Copy out each record below, exactly as given.

**TASK DATA**
· · · ·
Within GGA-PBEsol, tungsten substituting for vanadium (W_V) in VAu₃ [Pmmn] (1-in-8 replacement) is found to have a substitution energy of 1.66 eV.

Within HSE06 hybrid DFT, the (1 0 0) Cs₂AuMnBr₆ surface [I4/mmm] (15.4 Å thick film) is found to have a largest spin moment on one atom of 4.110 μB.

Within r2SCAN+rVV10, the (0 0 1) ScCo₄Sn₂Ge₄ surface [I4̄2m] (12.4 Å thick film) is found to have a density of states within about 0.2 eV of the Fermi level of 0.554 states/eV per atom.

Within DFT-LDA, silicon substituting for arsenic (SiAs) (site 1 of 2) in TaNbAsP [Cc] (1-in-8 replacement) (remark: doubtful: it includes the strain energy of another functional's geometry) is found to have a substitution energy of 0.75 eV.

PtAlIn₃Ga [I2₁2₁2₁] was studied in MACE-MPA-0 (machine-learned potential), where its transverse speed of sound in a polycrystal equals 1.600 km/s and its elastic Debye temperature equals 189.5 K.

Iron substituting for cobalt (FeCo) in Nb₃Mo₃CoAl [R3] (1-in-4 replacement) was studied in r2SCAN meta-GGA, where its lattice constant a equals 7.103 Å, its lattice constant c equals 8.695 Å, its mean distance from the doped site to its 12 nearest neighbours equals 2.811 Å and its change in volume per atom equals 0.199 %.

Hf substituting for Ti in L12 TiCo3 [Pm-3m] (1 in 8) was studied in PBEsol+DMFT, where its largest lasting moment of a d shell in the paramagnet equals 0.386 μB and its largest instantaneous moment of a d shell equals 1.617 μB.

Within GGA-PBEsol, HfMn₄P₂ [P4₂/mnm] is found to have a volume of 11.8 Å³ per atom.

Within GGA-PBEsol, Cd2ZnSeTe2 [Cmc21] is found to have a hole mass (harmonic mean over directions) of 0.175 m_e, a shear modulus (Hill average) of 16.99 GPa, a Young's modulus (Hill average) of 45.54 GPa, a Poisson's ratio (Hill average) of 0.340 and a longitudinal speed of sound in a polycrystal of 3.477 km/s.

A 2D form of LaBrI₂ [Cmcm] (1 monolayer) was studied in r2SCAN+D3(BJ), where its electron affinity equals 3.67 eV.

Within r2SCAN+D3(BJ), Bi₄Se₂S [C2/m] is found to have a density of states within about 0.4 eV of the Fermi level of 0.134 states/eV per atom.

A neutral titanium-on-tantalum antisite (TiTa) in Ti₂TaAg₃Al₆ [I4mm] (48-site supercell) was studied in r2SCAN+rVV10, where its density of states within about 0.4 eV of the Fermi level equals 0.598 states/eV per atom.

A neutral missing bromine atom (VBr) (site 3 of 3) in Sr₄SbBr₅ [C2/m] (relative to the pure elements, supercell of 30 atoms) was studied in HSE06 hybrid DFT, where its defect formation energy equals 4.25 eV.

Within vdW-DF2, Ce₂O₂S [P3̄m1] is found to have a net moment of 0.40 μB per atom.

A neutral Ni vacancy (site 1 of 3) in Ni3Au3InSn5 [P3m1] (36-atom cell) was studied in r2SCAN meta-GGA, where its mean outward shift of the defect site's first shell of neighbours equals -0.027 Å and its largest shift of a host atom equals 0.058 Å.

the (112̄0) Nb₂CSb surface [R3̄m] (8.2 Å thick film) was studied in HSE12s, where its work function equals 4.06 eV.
· · · ·
**EXERCISE SOLUTION**
Within GGA-PBEsol, tungsten substituting for vanadium (W_V) in VAu₃ [Pmmn] (1-in-8 replacement) is found to have a substitution energy of 1.66 eV.

Within HSE06 hybrid DFT, the (1 0 0) Cs₂AuMnBr₆ surface [I4/mmm] (15.4 Å thick film) is found to have a largest spin moment on one atom of 4.110 μB.

Within r2SCAN+rVV10, the (0 0 1) ScCo₄Sn₂Ge₄ surface [I4̄2m] (12.4 Å thick film) is found to have a density of states within about 0.2 eV of the Fermi level of 0.554 states/eV per atom.

Within DFT-LDA, silicon substituting for arsenic (SiAs) (site 1 of 2) in TaNbAsP [Cc] (1-in-8 replacement) (remark: doubtful: it includes the strain energy of another functional's geometry) is found to have a substitution energy of 0.75 eV.

PtAlIn₃Ga [I2₁2₁2₁] was studied in MACE-MPA-0 (machine-learned potential), where its transverse speed of sound in a polycrystal equals 1.600 km/s and its elastic Debye temperature equals 189.5 K.

Iron substituting for cobalt (FeCo) in Nb₃Mo₃CoAl [R3] (1-in-4 replacement) was studied in r2SCAN meta-GGA, where its lattice constant a equals 7.103 Å, its lattice constant c equals 8.695 Å, its mean distance from the doped site to its 12 nearest neighbours equals 2.811 Å and its change in volume per atom equals 0.199 %.

Hf substituting for Ti in L12 TiCo3 [Pm-3m] (1 in 8) was studied in PBEsol+DMFT, where its largest lasting moment of a d shell in the paramagnet equals 0.386 μB and its largest instantaneous moment of a d shell equals 1.617 μB.

Within GGA-PBEsol, HfMn₄P₂ [P4₂/mnm] is found to have a volume of 11.8 Å³ per atom.

Within GGA-PBEsol, Cd2ZnSeTe2 [Cmc21] is found to have a hole mass (harmonic mean over directions) of 0.175 m_e, a shear modulus (Hill average) of 16.99 GPa, a Young's modulus (Hill average) of 45.54 GPa, a Poisson's ratio (Hill average) of 0.340 and a longitudinal speed of sound in a polycrystal of 3.477 km/s.

A 2D form of LaBrI₂ [Cmcm] (1 monolayer) was studied in r2SCAN+D3(BJ), where its electron affinity equals 3.67 eV.

Within r2SCAN+D3(BJ), Bi₄Se₂S [C2/m] is found to have a density of states within about 0.4 eV of the Fermi level of 0.134 states/eV per atom.

A neutral titanium-on-tantalum antisite (TiTa) in Ti₂TaAg₃Al₆ [I4mm] (48-site supercell) was studied in r2SCAN+rVV10, where its density of states within about 0.4 eV of the Fermi level equals 0.598 states/eV per atom.

A neutral missing bromine atom (VBr) (site 3 of 3) in Sr₄SbBr₅ [C2/m] (relative to the pure elements, supercell of 30 atoms) was studied in HSE06 hybrid DFT, where its defect formation energy equals 4.25 eV.

Within vdW-DF2, Ce₂O₂S [P3̄m1] is found to have a net moment of 0.40 μB per atom.

A neutral Ni vacancy (site 1 of 3) in Ni3Au3InSn5 [P3m1] (36-atom cell) was studied in r2SCAN meta-GGA, where its mean outward shift of the defect site's first shell of neighbours equals -0.027 Å and its largest shift of a host atom equals 0.058 Å.

the (112̄0) Nb₂CSb surface [R3̄m] (8.2 Å thick film) was studied in HSE12s, where its work function equals 4.06 eV.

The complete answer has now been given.